Exercise prompt ▸ Give the records once more, exactly as they stand.
—————
ML estimates

crystal	symmetry	theory	result
yttrium oxybromide (YOBr)	#129	ML-DFT-r2SCAN	r2SCAN-calculated ε_inf 3.97
La₃CuMgSe₇	#173	ML-DFT-HSE06	high-frequency dielectric constant 8.0
ScTi2AlGeO9	P-1	ML-DFT-r2SCAN	high-frequency dielectric constant 4.83
strontium arsenide (Sr₃As₂)	#62	ML-DFT-r2SCAN	high-frequency dielectric constant 7.64
RbRhSeS	#160	ML-DFT-r2SCAN	r2SCAN-calculated ε_inf 9.4
Y2S3	Fddd	ML-DFT-r2SCAN	r2SCAN-calculated ε_inf 5.41
Ca2LaNpN4	Pmn21	ML-DFT-r2SCAN	high-frequency dielectric constant 6.67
—————
Task result ▸
ML estimates

crystal	symmetry	theory	result
yttrium oxybromide (YOBr)	#129	ML-DFT-r2SCAN	r2SCAN-calculated ε_inf 3.97
La₃CuMgSe₇	#173	ML-DFT-HSE06	high-frequency dielectric constant 8.0
ScTi2AlGeO9	P-1	ML-DFT-r2SCAN	high-frequency dielectric constant 4.83
strontium arsenide (Sr₃As₂)	#62	ML-DFT-r2SCAN	high-frequency dielectric constant 7.64
RbRhSeS	#160	ML-DFT-r2SCAN	r2SCAN-calculated ε_inf 9.4
Y2S3	Fddd	ML-DFT-r2SCAN	r2SCAN-calculated ε_inf 5.41
Ca2LaNpN4	Pmn21	ML-DFT-r2SCAN	high-frequency dielectric constant 6.67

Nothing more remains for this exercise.